» Exercise instructions: Would you output the entries below only from the line containing "rhombohedral Ta2W4Mo in" through the line containing "PBEsol run on BaAg2SiS2Te2", exactly as they stand and with both ends included?

» Available data:
Calculated properties

Calculations on TaNiGe (Pnma) with r2SCAN yield an E_form of -0.45 eV atom⁻¹. Calculations on HfSn₂S₆ (P3̄1m) with HSE06 yield a computed minimum vertical gap between the valence and conduction bands of 1.75 eV. Calculations on defect chalcopyrite HgAl₂S₄ with r²SCAN+rVV10 yield a pressure coefficient of the mean refractive index of 12.20 10⁻³ per GPa, a stress-optical constant C_max of 26.62 per TPa and a largest longitudinal-mode acousto-optic figure of merit of 12.9 10⁻¹⁵ s³/kg. Calculations on VReO6 (P1) with r2SCAN yield an E_form of -1.98 eV atom⁻¹. Calculations on rubidium ditungstate (Rb₂W₂O₇) (P2₁/c) with r2SCAN yield a high-frequency relative permittivity of 3.74, a lowest optical phonon frequency ω_opt(Γ) of 31 cm^-1 and a highest optical phonon frequency for q → 0 including the nonanalytic term of 921 cm^-1. Calculations on GaSCl (Pnnm) with vdW-DF3-opt2 yield an average volume per atom of 23.4 Å³/atom. Calculations on ZnSb₂ (P2₁2₁2₁) with r²SCAN+rVV10 yield a crystallographic density Dx of 6.43 g/cm^3 and a cohesion energy of 2.40 eV atom⁻¹. Calculations on bromargyrite (silver(I) bromide) with r²SCAN+rVV10 (remark: or more) yield a vertical energy gap from the conduction band edge to the next band up of 5.00 eV and a smallest vertical gap to the next band up among states near the conduction band edge of 5.00 eV. Calculations on chalcopyrite magnesium germanium arsenide with r²SCAN+rVV10 yield a computed VBM–CBM gap of 1.26 eV. With r2SCAN, we obtain for PtBeZn (F4̄3m) an average volume per atom of 15.1 Å³/atom. With r2SCAN, we obtain for FeTeSe (Pmn2₁) a high-frequency relative permittivity of 19.02, a lowest optic-mode frequency ω_opt,min of 125 cm^-1, a highest optical phonon frequency for q → 0 including the nonanalytic term of 322 cm^-1, a greatest of the three principal refractive indices of 4.61 and an average Fe BEC of -4.33 e. With r2SCAN, we obtain for NaAlSeS (Pna21) an E_form of -1.31 eV atom⁻¹. With HSE06+D3, we obtain for CaCuTeI (P3m1) a magnetic moment per atom of 0.00 μB/atom. With HSE06, we obtain for CsYZnSe₃ (Cmcm) an E_form of -1.62 eV atom⁻¹. Calculations on Rb₂W₄O₁₃ (P6) with r2SCAN (remark: without LO-TO splitting) yield an ω_max(Γ) of 990 cm^-1. With r2SCAN, we obtain for Y₃InC (Pm3̄m) a magnetic moment per atom of 0.00 μB/atom.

Computed values

HSE06 on r²SCAN geometries run on a-InGaZnO4 (cooling rate 270 K/ps), O atom (bonded to 1 In and 3 Zn; 2.55 Å from the defect) at an O vacancy (charge 0; the missing O was bonded to 1 In and 3 Zn; nearest metals In at 1.4 Å, Zn at 1.7 Å, Zn at 2.1 Å, Zn at 2.4 Å and Ga at 3.7 Å) (remark: such values missed their lab check; a learned potential made the glass) finished: C_Q(¹⁷O) = 4.33 MHz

Computed values

IrPt2B2 [P63/mmc] by LDA -> formation energy per atom -0.20 eV/atom
TlAlTe2 [#5], spin polarisation off by r2SCAN -> formation energy per atom -0.50 eV/atom
CoFeN2 [#122] by r2SCAN -> formation energy per atom 0.02 eV/atom
Ba3AsTe [#70] by r2SCAN -> formation energy per atom -1.49 eV/atom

monoclinic La2FeAlO6 in C2/m, +1% biaxial strain in the (001) plane | r2SCAN (remark: doubtful) | directional harmonic mean hole mass ⟨1/m_h*⟩⁻¹: 1.728 mₑ
Al5As4Sb in Imm2 | vdW-DF-cx | calculated minimum direct band gap: 0.949 eV
rhombohedral Ta2W4Mo in R-3m, -2.4% uniaxial strain along [0001] | PBEsol | density of states within about 0.2 eV of the Fermi energy: 0.404 states/eV per atom | strain energy per atom: 9.622 meV atom⁻¹ | applied uniaxial stress (σ > 0 for tension): -8.096 GPa
tetragonal LaPtAsO in P4/nmm | RPA@r²SCAN | E_form: -1.91 eV/atom
CaLaFe4Ge4 in P4/mmm | r2SCAN | cell length a: 4.032 Å | length of lattice vector c: 10.95 Å | theoretical density: 6.463 g/cc | avg. NN distance r_NN: 2.599 Å
MgGe2 in P6/mmm | r2SCAN | density of states within about 0.2 eV of the Fermi energy: 0.377 states/eV per atom | Fermi velocity averaged over the Fermi surface: 11.84 10⁵ m/s | energy per atom referenced to the R-3m structure: 199.6 meV atom⁻¹
tetragonal Ba2CoPtN in P4/mmm, on the lattice of Ca2CoPtN | PBEsol+DMFT | largest long-lived d-shell local moment in the paramagnetic state: 1.262 μ_B | maximum instantaneous local moment of a d shell: 1.759 μ_B | QP mass enhancement: 4.123
YNi2Ga in P63/mmc | BEEF-vdW | calculated energy band gap: 0.00 eV
orthorhombic MnRh5Ga6 in Immm | PBEsol | E_form: -0.60 eV/atom
monoclinic Ba2Zn2PBiO in Cm | HSE06 | calculated energy band gap: 0.78 eV
trigonal Ba3SrFe2Se9 in P3m1, at 6 GPa | HSE06 (remark: not the ground state; doubtful: the cell's symmetry or starting geometry may have kept it from a lower structure) | density of states within about 0.4 eV of the Fermi energy: 0.437 states/eV per atom | degree of spin polarisation around E_F: -4.48 % | largest single-site spin moment (m_max): 3.679 μ_B
tetragonal Co4Ga3Sn in P4/mmm, +1.5% uniaxial strain along [100] | PBEsol | density of states within about 0.2 eV of the Fermi energy: 0.705 states/eV per atom | strain energy per atom: 1.500 meV atom⁻¹ | applied uniaxial stress (σ > 0 for tension): 2.016 GPa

DFT results

PET-OMat-S+D3(BJ) (machine-learned potential) run on LiZnN in F-43m, cubic, -1% uniaxial strain along [111] (remark: without LO-TO splitting) finished: top optical phonon = 498 cm-1
PBEsol run on BaAg2SiS2Te2 in C2, monoclinic, +1.6% biaxial strain in the (001) plane finished: calculated smallest direct gap = 0.508 eV
PET-OMAD-S (machine-learned potential) run on GaAlB2As4 in Amm2, orthorhombic finished: shear modulus (Hill average) = 54.65 GPa, Young's modulus (Hill average) = 136.8 GPa, Poisson's ratio (Hill average) = 0.251, Vickers hardness (empirical estimate) = 8.253 GPa, longitudinal speed of sound in a polycrystal = 5.829 km/s, transverse speed of sound in a polycrystal = 3.360 km/s
PBEsol run on La2YScO6 in R3, rhombohedral (remark: doubtful) finished: mean electron mass = 0.72 m_e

» Answer to this exercise:
rhombohedral Ta2W4Mo in R-3m, -2.4% uniaxial strain along [0001] | PBEsol | density of states within about 0.2 eV of the Fermi energy: 0.404 states/eV per atom | strain energy per atom: 9.622 meV atom⁻¹ | applied uniaxial stress (σ > 0 for tension): -8.096 GPa
tetragonal LaPtAsO in P4/nmm | RPA@r²SCAN | E_form: -1.91 eV/atom
CaLaFe4Ge4 in P4/mmm | r2SCAN | cell length a: 4.032 Å | length of lattice vector c: 10.95 Å | theoretical density: 6.463 g/cc | avg. NN distance r_NN: 2.599 Å
MgGe2 in P6/mmm | r2SCAN | density of states within about 0.2 eV of the Fermi energy: 0.377 states/eV per atom | Fermi velocity averaged over the Fermi surface: 11.84 10⁵ m/s | energy per atom referenced to the R-3m structure: 199.6 meV atom⁻¹
tetragonal Ba2CoPtN in P4/mmm, on the lattice of Ca2CoPtN | PBEsol+DMFT | largest long-lived d-shell local moment in the paramagnetic state: 1.262 μ_B | maximum instantaneous local moment of a d shell: 1.759 μ_B | QP mass enhancement: 4.123
YNi2Ga in P63/mmc | BEEF-vdW | calculated energy band gap: 0.00 eV
orthorhombic MnRh5Ga6 in Immm | PBEsol | E_form: -0.60 eV/atom
monoclinic Ba2Zn2PBiO in Cm | HSE06 | calculated energy band gap: 0.78 eV
trigonal Ba3SrFe2Se9 in P3m1, at 6 GPa | HSE06 (remark: not the ground state; doubtful: the cell's symmetry or starting geometry may have kept it from a lower structure) | density of states within about 0.4 eV of the Fermi energy: 0.437 states/eV per atom | degree of spin polarisation around E_F: -4.48 % | largest single-site spin moment (m_max): 3.679 μ_B
tetragonal Co4Ga3Sn in P4/mmm, +1.5% uniaxial strain along [100] | PBEsol | density of states within about 0.2 eV of the Fermi energy: 0.705 states/eV per atom | strain energy per atom: 1.500 meV atom⁻¹ | applied uniaxial stress (σ > 0 for tension): 2.016 GPa

DFT results

PET-OMat-S+D3(BJ) (machine-learned potential) run on LiZnN in F-43m, cubic, -1% uniaxial strain along [111] (remark: without LO-TO splitting) finished: top optical phonon = 498 cm-1
PBEsol run on BaAg2SiS2Te2 in C2, monoclinic, +1.6% biaxial strain in the (001) plane finished: calculated smallest direct gap = 0.508 eV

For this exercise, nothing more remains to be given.